_REQUIRED ACTION_
Would you extract the whole listing below and retype it exactly?

□ □ □ □

{"compound": "Rh2PtIn", "space_group": "I4/mmm", "system": "(100) surface, d_slab = 6.0 Å", "method": "HSE", "electron work function [eV]": 4.87}
{"compound": "Ag3CuIn", "space_group": "Pnma", "method": "vdW-DF2", "DOS within ~0.4 eV of E_F [states/eV per atom]": 0.269}
{"compound": "TlKRb2I4", "space_group": "P2/m", "system": "neutral antisite K on the Rb sublattice (site 1 of 2), supercell size: 32 atoms, reference: pure elements", "method": "r2SCAN+D3(BJ)", "remark": "doubtful: it includes the strain energy of another functional's geometry", "E_form [eV]": 0.07}
{"compound": "HfPtS4", "space_group": "C2/m", "method": "PET-MAD-S 1.6+D3(BJ) (machine-learned potential)", "VRH shear modulus G [GPa]": 21.25, "E_VRH [GPa]": 53.35, "VRH Poisson's ratio": 0.256}
{"compound": "CoPt3Cu2", "space_group": "Pmm2", "system": "Co_{Pt}[0] (next to 4 Co, 1 Cu and 7 Pt), 36-site supercell, all Δμ = 0 relative to the elemental phases", "method": "PET-OMat-S (machine-learned potential)", "E_form [eV]": 0.15}
{"compound": "Zn6S5Te", "space_group": "C2", "system": "V_{Zn}[0] (site 2 of 3), 36-site supercell, all Δμ = 0 relative to the elemental phases", "method": "r2SCAN+D3(BJ)-ATM", "E_form [eV]": 4.13}
{"compound": "Co4Sb4Te3S", "space_group": "P1", "method": "MACE-MPA-0 (machine-learned potential)", "VRH shear modulus G [GPa]": 57.31, "E_VRH [GPa]": 145.1, "maximum zone-centre vibrational frequency of the computational cell [cm-1]": 267.3, "enthalpy of mixing ΔH_mix from the P21/c end members CoSbS and CoSbTe [meV/atom]": 43.54, "VRH Poisson's ratio": 0.266, "polycrystalline longitudinal sound velocity [km/s]": 4.799}
{"compound": "Rb2MoO2S2", "space_group": "C2/c", "system": "(001) surface, d_slab = 8.4 Å", "method": "GGA-PBEsol", "surface energy [J m⁻²]": 0.13}
{"compound": "rhombohedral perovskite LaAlO3", "system": "Na_{La}, 1 of 8 replaced", "method": "r²SCAN", "remark": "doubtful: it includes the strain energy of another functional's geometry", "ΔE_sub [eV]": 8.70}
{"compound": "Y2ZnIn", "space_group": "Fm-3m", "system": "H_{i}[0], supercell of 32 atoms", "method": "GGA-PBEsol", "DOS within ~0.4 eV of E_F [states/eV per atom]": 0.647}
{"compound": "Ag2HgSiS4", "space_group": "Pmn21", "system": "Sb substituting for Hg, 1 in 4", "method": "r2SCAN+D3(BJ)-ATM", "ΔE_sub [eV]": 1.17}
{"compound": "GeSiN2O", "space_group": "Cc", "system": "(010) surface, d_slab = 11.3 Å", "method": "LDA", "electron affinity χ [eV]": 4.35}
{"compound": "Ca5Ag", "space_group": "C2/m", "method": "r²SCAN", "a [angstrom]": 13.24, "unit cell dimension b [angstrom]": 3.831, "unit-cell parameter c [angstrom]": 9.523, "D_calc [g/cm³]": 2.296, "nearest-neighbor distance averaged over all atoms [angstrom]": 3.311, "conventional unit cell angle β [degrees]": 112.6}
{"compound": "MgCd3Se2Te2", "space_group": "P3m1", "system": "Te_{i}[0], 48-site supercell, all Δμ = 0 relative to the elemental phases", "method": "r²SCAN", "E_form [eV]": 1.38}
{"compound": "La3TiAlS7", "space_group": "P63", "method": "LDA", "DOS within ~0.4 eV of E_F [states/eV per atom]": 0.324, "spin polarization near the Fermi level [%]": 45.03, "maximum local spin moment [Bohr magnetons]": 1.235}
{"compound": "Ta2Ti3Pt3", "space_group": "Cmmm", "method": "r²SCAN", "average volume per atom [Å³/atom]": 16.1}
{"compound": "Hf2Se3Te", "space_group": "P2/m", "system": "Te_{Se}[0] (site 3 of 3), supercell of 24 atoms", "method": "HSE06+D3(BJ)", "computed E_LUMO − E_HOMO [eV]": 0.054}
{"compound": "NaGaTe2", "space_group": "I-42d", "method": "r²SCAN", "average volume per atom [Å³/atom]": 33.7}
{"compound": "Mn2Cl2BrI", "space_group": "Cm", "system": "V_{Cl}[0] (site 1 of 2), 24-site supercell, all Δμ = 0 relative to the elemental phases", "method": "MACE-MPA-0 (machine-learned potential)", "remark": "doubtful: it includes the strain energy of another functional's geometry", "E_form [eV]": 3.12}
{"compound": "CrIr5", "space_group": "P-62m", "system": "(10-10) surface, 16.2 Å film", "method": "r²SCAN", "remark": "doubtful: it includes the strain energy of another functional's geometry", "surface energy [J m⁻²]": 3.45}
{"compound": "Cu2CdSnTe4", "space_group": "Fmm2", "method": "GGA-PBEsol", "average volume per atom [Å³/atom]": 29.4}
{"compound": "In8P6AsSb", "space_group": "Pm", "system": "V_{P}[0] (site 2 of 6), 32-site supercell, all Δμ = 0 relative to the elemental phases", "method": "r²SCAN", "E_form [eV]": 2.28}
{"compound": "SrCa2Zn9", "space_group": "R-3m", "method": "WC", "remark": "doubtful: it includes the strain energy of another functional's geometry", "enthalpy of formation [eV/atom]": -0.25}
{"compound": "Sc2PdAg", "space_group": "P4/mmm", "system": "(110) surface, d_slab = 7.0 Å", "method": "LDA", "remark": "doubtful: it includes the strain energy of another functional's geometry", "surface energy [J m⁻²]": 1.35}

□ □ □ □

_COMPLETED EXERCISE_
{"compound": "Rh2PtIn", "space_group": "I4/mmm", "system": "(100) surface, d_slab = 6.0 Å", "method": "HSE", "electron work function [eV]": 4.87}
{"compound": "Ag3CuIn", "space_group": "Pnma", "method": "vdW-DF2", "DOS within ~0.4 eV of E_F [states/eV per atom]": 0.269}
{"compound": "TlKRb2I4", "space_group": "P2/m", "system": "neutral antisite K on the Rb sublattice (site 1 of 2), supercell size: 32 atoms, reference: pure elements", "method": "r2SCAN+D3(BJ)", "remark": "doubtful: it includes the strain energy of another functional's geometry", "E_form [eV]": 0.07}
{"compound": "HfPtS4", "space_group": "C2/m", "method": "PET-MAD-S 1.6+D3(BJ) (machine-learned potential)", "VRH shear modulus G [GPa]": 21.25, "E_VRH [GPa]": 53.35, "VRH Poisson's ratio": 0.256}
{"compound": "CoPt3Cu2", "space_group": "Pmm2", "system": "Co_{Pt}[0] (next to 4 Co, 1 Cu and 7 Pt), 36-site supercell, all Δμ = 0 relative to the elemental phases", "method": "PET-OMat-S (machine-learned potential)", "E_form [eV]": 0.15}
{"compound": "Zn6S5Te", "space_group": "C2", "system": "V_{Zn}[0] (site 2 of 3), 36-site supercell, all Δμ = 0 relative to the elemental phases", "method": "r2SCAN+D3(BJ)-ATM", "E_form [eV]": 4.13}
{"compound": "Co4Sb4Te3S", "space_group": "P1", "method": "MACE-MPA-0 (machine-learned potential)", "VRH shear modulus G [GPa]": 57.31, "E_VRH [GPa]": 145.1, "maximum zone-centre vibrational frequency of the computational cell [cm-1]": 267.3, "enthalpy of mixing ΔH_mix from the P21/c end members CoSbS and CoSbTe [meV/atom]": 43.54, "VRH Poisson's ratio": 0.266, "polycrystalline longitudinal sound velocity [km/s]": 4.799}
{"compound": "Rb2MoO2S2", "space_group": "C2/c", "system": "(001) surface, d_slab = 8.4 Å", "method": "GGA-PBEsol", "surface energy [J m⁻²]": 0.13}
{"compound": "rhombohedral perovskite LaAlO3", "system": "Na_{La}, 1 of 8 replaced", "method": "r²SCAN", "remark": "doubtful: it includes the strain energy of another functional's geometry", "ΔE_sub [eV]": 8.70}
{"compound": "Y2ZnIn", "space_group": "Fm-3m", "system": "H_{i}[0], supercell of 32 atoms", "method": "GGA-PBEsol", "DOS within ~0.4 eV of E_F [states/eV per atom]": 0.647}
{"compound": "Ag2HgSiS4", "space_group": "Pmn21", "system": "Sb substituting for Hg, 1 in 4", "method": "r2SCAN+D3(BJ)-ATM", "ΔE_sub [eV]": 1.17}
{"compound": "GeSiN2O", "space_group": "Cc", "system": "(010) surface, d_slab = 11.3 Å", "method": "LDA", "electron affinity χ [eV]": 4.35}
{"compound": "Ca5Ag", "space_group": "C2/m", "method": "r²SCAN", "a [angstrom]": 13.24, "unit cell dimension b [angstrom]": 3.831, "unit-cell parameter c [angstrom]": 9.523, "D_calc [g/cm³]": 2.296, "nearest-neighbor distance averaged over all atoms [angstrom]": 3.311, "conventional unit cell angle β [degrees]": 112.6}
{"compound": "MgCd3Se2Te2", "space_group": "P3m1", "system": "Te_{i}[0], 48-site supercell, all Δμ = 0 relative to the elemental phases", "method": "r²SCAN", "E_form [eV]": 1.38}
{"compound": "La3TiAlS7", "space_group": "P63", "method": "LDA", "DOS within ~0.4 eV of E_F [states/eV per atom]": 0.324, "spin polarization near the Fermi level [%]": 45.03, "maximum local spin moment [Bohr magnetons]": 1.235}
{"compound": "Ta2Ti3Pt3", "space_group": "Cmmm", "method": "r²SCAN", "average volume per atom [Å³/atom]": 16.1}
{"compound": "Hf2Se3Te", "space_group": "P2/m", "system": "Te_{Se}[0] (site 3 of 3), supercell of 24 atoms", "method": "HSE06+D3(BJ)", "computed E_LUMO − E_HOMO [eV]": 0.054}
{"compound": "NaGaTe2", "space_group": "I-42d", "method": "r²SCAN", "average volume per atom [Å³/atom]": 33.7}
{"compound": "Mn2Cl2BrI", "space_group": "Cm", "system": "V_{Cl}[0] (site 1 of 2), 24-site supercell, all Δμ = 0 relative to the elemental phases", "method": "MACE-MPA-0 (machine-learned potential)", "remark": "doubtful: it includes the strain energy of another functional's geometry", "E_form [eV]": 3.12}
{"compound": "CrIr5", "space_group": "P-62m", "system": "(10-10) surface, 16.2 Å film", "method": "r²SCAN", "remark": "doubtful: it includes the strain energy of another functional's geometry", "surface energy [J m⁻²]": 3.45}
{"compound": "Cu2CdSnTe4", "space_group": "Fmm2", "method": "GGA-PBEsol", "average volume per atom [Å³/atom]": 29.4}
{"compound": "In8P6AsSb", "space_group": "Pm", "system": "V_{P}[0] (site 2 of 6), 32-site supercell, all Δμ = 0 relative to the elemental phases", "method": "r²SCAN", "E_form [eV]": 2.28}
{"compound": "SrCa2Zn9", "space_group": "R-3m", "method": "WC", "remark": "doubtful: it includes the strain energy of another functional's geometry", "enthalpy of formation [eV/atom]": -0.25}
{"compound": "Sc2PdAg", "space_group": "P4/mmm", "system": "(110) surface, d_slab = 7.0 Å", "method": "LDA", "remark": "doubtful: it includes the strain energy of another functional's geometry", "surface energy [J m⁻²]": 1.35}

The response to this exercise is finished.